[Instructions to follow]:
Set down, please, exactly the lines below that run from the line with "trigonal TlNiRhCl6 in" to the line with "orthorhombic ordered Rb0.5Na2.5P", both lines included.

[Dataset entries]:
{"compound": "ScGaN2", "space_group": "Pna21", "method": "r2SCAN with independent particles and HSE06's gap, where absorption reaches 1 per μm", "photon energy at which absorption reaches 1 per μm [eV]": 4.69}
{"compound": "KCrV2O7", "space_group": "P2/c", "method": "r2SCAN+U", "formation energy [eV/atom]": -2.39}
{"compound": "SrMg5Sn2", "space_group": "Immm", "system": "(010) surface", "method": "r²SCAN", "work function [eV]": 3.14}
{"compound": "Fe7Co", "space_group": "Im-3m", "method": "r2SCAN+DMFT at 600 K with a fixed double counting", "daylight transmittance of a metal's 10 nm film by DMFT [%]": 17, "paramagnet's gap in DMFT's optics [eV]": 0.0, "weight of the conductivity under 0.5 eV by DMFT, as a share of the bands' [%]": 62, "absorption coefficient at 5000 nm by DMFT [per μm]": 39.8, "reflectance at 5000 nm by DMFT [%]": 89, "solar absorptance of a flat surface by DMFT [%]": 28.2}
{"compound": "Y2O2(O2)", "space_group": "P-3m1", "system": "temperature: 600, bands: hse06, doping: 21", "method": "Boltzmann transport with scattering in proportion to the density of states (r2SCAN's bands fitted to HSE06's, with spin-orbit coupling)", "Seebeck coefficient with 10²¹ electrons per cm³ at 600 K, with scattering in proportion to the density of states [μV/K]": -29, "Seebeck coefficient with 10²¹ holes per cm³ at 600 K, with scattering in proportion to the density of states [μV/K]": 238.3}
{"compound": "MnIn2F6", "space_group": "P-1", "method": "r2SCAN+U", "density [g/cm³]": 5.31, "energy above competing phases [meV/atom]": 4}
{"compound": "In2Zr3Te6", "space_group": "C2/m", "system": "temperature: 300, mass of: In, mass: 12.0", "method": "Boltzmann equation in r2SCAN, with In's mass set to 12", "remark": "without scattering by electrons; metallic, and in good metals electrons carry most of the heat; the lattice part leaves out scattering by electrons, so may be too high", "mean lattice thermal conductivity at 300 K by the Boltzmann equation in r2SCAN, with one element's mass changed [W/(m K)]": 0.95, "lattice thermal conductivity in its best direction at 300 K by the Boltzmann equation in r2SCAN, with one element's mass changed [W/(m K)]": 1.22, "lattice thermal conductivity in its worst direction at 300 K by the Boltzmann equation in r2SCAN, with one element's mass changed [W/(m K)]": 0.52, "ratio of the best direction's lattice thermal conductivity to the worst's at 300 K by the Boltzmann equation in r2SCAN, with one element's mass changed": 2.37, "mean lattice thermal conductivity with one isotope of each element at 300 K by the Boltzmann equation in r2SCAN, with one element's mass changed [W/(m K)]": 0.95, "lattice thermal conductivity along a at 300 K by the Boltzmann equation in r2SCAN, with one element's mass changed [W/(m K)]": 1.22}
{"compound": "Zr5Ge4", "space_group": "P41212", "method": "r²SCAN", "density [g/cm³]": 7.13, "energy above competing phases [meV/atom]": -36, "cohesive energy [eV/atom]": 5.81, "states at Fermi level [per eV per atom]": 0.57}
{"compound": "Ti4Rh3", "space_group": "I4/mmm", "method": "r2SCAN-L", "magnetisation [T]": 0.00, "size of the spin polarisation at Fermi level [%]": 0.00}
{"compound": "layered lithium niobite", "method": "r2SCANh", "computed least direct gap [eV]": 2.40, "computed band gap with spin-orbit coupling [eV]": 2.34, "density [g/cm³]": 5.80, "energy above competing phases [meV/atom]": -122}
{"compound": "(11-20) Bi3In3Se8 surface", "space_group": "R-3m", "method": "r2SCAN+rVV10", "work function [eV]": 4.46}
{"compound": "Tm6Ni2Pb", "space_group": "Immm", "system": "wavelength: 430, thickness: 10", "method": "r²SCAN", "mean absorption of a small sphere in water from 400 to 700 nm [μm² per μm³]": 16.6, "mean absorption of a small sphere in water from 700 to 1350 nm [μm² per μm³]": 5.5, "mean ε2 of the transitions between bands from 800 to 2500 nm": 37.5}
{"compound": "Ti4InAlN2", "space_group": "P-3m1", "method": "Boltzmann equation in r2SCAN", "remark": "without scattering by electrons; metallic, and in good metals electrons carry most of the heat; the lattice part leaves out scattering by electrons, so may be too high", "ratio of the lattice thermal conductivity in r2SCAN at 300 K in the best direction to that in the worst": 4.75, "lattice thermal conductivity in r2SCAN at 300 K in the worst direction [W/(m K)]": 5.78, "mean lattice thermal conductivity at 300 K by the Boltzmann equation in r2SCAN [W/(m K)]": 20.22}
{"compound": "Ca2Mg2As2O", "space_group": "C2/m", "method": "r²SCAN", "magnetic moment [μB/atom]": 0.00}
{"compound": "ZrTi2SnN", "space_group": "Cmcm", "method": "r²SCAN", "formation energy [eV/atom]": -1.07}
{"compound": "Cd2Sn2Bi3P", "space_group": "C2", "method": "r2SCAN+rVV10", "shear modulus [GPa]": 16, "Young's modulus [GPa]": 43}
...
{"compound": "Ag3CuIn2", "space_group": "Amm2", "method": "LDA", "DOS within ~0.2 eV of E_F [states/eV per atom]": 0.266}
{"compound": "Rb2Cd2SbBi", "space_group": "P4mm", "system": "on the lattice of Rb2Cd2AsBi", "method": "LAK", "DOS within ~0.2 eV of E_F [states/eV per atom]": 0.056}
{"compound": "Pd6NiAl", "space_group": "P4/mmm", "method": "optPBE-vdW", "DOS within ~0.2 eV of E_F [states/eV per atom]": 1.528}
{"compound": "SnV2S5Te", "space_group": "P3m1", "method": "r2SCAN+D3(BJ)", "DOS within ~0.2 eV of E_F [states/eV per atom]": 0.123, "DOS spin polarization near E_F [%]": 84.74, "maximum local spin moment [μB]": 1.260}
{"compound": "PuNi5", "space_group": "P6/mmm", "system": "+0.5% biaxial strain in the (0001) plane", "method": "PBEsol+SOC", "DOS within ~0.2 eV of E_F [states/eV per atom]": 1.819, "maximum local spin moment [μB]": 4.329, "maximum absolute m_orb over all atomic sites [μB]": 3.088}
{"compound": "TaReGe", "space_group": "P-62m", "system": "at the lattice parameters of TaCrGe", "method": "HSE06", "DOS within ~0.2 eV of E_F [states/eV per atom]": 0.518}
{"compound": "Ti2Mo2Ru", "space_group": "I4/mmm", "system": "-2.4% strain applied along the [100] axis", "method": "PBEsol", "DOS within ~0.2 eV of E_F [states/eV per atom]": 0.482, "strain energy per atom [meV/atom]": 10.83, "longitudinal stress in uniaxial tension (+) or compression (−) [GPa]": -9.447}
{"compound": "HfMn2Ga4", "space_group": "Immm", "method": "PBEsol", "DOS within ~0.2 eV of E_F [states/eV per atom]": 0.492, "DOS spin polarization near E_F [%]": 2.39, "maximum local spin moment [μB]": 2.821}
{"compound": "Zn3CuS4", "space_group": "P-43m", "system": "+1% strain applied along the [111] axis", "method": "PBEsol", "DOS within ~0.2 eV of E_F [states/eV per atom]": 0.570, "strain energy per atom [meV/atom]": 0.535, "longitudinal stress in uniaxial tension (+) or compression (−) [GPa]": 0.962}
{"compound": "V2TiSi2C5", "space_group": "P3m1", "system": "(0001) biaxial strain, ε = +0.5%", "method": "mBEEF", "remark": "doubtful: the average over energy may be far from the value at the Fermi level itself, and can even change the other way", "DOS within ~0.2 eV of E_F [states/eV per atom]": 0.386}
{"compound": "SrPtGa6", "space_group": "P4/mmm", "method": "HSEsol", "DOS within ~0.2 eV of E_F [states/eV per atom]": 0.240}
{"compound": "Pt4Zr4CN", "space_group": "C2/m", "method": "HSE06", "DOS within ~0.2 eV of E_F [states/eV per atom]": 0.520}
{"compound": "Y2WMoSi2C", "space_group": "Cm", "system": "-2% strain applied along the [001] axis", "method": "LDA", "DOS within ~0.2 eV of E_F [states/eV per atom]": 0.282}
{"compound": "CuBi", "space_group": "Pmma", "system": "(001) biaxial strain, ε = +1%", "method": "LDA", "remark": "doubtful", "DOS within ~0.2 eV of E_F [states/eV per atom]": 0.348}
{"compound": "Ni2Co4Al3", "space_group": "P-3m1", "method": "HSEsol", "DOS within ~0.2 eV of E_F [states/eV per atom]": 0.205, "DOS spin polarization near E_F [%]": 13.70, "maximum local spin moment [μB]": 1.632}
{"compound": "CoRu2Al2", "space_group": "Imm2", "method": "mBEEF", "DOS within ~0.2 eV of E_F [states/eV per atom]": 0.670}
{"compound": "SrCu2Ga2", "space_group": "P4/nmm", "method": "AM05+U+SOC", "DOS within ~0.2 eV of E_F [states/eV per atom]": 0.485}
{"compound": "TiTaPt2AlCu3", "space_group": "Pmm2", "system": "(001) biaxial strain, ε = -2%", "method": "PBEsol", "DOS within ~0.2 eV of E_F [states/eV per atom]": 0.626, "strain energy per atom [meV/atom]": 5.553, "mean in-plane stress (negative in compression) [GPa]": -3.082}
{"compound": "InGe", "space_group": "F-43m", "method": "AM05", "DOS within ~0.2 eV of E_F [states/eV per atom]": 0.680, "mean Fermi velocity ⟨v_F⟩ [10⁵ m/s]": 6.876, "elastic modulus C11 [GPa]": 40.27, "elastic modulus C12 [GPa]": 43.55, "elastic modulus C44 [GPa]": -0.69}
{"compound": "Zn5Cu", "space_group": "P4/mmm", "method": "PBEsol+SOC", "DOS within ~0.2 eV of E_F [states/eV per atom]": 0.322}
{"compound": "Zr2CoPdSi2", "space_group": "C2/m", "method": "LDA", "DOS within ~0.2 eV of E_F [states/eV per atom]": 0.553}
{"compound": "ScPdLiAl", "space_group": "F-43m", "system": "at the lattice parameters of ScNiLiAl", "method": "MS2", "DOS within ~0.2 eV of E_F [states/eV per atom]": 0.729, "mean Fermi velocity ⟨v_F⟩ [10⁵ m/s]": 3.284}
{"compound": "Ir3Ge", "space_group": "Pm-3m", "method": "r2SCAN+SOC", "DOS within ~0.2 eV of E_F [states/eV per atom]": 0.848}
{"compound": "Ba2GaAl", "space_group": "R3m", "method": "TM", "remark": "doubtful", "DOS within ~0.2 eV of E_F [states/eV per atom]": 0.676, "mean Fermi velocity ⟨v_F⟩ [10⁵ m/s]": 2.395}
---
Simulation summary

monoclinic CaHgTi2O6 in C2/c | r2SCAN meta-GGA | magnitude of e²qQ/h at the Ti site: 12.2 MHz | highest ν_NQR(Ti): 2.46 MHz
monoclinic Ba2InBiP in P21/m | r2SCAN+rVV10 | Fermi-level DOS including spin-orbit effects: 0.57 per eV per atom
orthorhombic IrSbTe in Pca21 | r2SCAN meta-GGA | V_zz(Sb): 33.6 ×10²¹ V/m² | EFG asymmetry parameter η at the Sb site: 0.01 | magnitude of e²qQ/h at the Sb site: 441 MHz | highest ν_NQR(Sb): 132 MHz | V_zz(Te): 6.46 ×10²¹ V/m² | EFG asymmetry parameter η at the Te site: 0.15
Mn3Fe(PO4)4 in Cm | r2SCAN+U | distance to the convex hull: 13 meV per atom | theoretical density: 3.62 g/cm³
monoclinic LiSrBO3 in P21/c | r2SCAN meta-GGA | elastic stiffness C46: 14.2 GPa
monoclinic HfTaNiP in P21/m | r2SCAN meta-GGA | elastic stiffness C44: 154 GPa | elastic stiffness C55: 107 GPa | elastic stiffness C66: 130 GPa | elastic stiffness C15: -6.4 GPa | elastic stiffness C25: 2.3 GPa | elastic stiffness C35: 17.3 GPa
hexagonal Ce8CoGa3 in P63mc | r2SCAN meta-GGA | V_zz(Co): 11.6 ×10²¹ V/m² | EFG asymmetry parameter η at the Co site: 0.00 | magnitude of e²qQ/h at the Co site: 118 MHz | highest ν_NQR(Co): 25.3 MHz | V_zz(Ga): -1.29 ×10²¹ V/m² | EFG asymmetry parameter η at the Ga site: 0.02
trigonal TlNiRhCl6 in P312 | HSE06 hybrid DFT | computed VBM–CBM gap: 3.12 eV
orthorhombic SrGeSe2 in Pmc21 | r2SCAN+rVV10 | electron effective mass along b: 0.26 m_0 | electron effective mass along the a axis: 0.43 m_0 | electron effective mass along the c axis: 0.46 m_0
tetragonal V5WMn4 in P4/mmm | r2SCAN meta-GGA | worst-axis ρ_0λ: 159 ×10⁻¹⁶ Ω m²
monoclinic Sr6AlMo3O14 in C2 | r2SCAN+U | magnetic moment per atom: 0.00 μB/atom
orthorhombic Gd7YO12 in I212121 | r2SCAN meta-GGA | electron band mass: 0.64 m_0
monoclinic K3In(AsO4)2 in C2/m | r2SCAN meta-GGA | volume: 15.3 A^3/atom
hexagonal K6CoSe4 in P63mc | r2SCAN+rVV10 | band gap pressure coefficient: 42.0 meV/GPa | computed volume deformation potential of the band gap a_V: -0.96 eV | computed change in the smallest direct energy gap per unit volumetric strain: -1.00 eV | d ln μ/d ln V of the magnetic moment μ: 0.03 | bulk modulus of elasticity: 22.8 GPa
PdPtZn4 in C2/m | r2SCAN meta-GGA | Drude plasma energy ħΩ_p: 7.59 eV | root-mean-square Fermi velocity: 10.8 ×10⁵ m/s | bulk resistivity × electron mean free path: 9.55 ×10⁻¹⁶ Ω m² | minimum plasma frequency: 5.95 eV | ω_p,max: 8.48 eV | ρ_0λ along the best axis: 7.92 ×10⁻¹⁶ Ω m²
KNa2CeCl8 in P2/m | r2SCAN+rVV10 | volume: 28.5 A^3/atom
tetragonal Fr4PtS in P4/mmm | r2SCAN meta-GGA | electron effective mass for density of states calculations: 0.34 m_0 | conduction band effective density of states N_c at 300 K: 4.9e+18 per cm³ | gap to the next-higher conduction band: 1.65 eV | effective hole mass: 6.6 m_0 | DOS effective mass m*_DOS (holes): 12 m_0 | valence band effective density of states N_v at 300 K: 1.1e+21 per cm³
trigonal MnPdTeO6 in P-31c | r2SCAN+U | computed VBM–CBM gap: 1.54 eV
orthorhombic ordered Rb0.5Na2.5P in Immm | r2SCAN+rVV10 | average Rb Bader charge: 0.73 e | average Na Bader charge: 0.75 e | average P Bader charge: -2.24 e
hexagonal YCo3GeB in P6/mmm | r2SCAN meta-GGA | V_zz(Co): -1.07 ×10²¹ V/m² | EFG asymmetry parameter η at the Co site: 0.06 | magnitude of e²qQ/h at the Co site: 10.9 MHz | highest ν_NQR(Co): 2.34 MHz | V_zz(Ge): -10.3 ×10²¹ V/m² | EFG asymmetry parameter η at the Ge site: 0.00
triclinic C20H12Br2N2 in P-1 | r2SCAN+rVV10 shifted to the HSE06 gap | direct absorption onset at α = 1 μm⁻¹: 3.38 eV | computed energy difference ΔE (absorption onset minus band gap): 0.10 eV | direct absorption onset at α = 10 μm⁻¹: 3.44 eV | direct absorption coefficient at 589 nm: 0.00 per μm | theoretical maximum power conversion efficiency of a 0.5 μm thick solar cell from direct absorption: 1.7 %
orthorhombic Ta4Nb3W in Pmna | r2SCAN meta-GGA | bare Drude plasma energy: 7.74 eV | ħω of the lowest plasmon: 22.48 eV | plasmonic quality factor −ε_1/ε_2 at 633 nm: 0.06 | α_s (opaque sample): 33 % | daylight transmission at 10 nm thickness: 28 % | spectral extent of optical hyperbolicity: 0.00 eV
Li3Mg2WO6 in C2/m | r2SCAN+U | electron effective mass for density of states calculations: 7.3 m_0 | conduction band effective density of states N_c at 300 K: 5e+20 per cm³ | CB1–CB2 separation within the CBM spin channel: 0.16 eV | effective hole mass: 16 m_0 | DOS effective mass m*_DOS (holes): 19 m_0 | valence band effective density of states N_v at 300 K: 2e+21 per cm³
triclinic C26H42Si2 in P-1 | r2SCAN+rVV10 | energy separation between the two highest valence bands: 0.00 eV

[Exercise output]:
trigonal TlNiRhCl6 in P312 | HSE06 hybrid DFT | computed VBM–CBM gap: 3.12 eV
orthorhombic SrGeSe2 in Pmc21 | r2SCAN+rVV10 | electron effective mass along b: 0.26 m_0 | electron effective mass along the a axis: 0.43 m_0 | electron effective mass along the c axis: 0.46 m_0
tetragonal V5WMn4 in P4/mmm | r2SCAN meta-GGA | worst-axis ρ_0λ: 159 ×10⁻¹⁶ Ω m²
monoclinic Sr6AlMo3O14 in C2 | r2SCAN+U | magnetic moment per atom: 0.00 μB/atom
orthorhombic Gd7YO12 in I212121 | r2SCAN meta-GGA | electron band mass: 0.64 m_0
monoclinic K3In(AsO4)2 in C2/m | r2SCAN meta-GGA | volume: 15.3 A^3/atom
hexagonal K6CoSe4 in P63mc | r2SCAN+rVV10 | band gap pressure coefficient: 42.0 meV/GPa | computed volume deformation potential of the band gap a_V: -0.96 eV | computed change in the smallest direct energy gap per unit volumetric strain: -1.00 eV | d ln μ/d ln V of the magnetic moment μ: 0.03 | bulk modulus of elasticity: 22.8 GPa
PdPtZn4 in C2/m | r2SCAN meta-GGA | Drude plasma energy ħΩ_p: 7.59 eV | root-mean-square Fermi velocity: 10.8 ×10⁵ m/s | bulk resistivity × electron mean free path: 9.55 ×10⁻¹⁶ Ω m² | minimum plasma frequency: 5.95 eV | ω_p,max: 8.48 eV | ρ_0λ along the best axis: 7.92 ×10⁻¹⁶ Ω m²
KNa2CeCl8 in P2/m | r2SCAN+rVV10 | volume: 28.5 A^3/atom
tetragonal Fr4PtS in P4/mmm | r2SCAN meta-GGA | electron effective mass for density of states calculations: 0.34 m_0 | conduction band effective density of states N_c at 300 K: 4.9e+18 per cm³ | gap to the next-higher conduction band: 1.65 eV | effective hole mass: 6.6 m_0 | DOS effective mass m*_DOS (holes): 12 m_0 | valence band effective density of states N_v at 300 K: 1.1e+21 per cm³
trigonal MnPdTeO6 in P-31c | r2SCAN+U | computed VBM–CBM gap: 1.54 eV
orthorhombic ordered Rb0.5Na2.5P in Immm | r2SCAN+rVV10 | average Rb Bader charge: 0.73 e | average Na Bader charge: 0.75 e | average P Bader charge: -2.24 e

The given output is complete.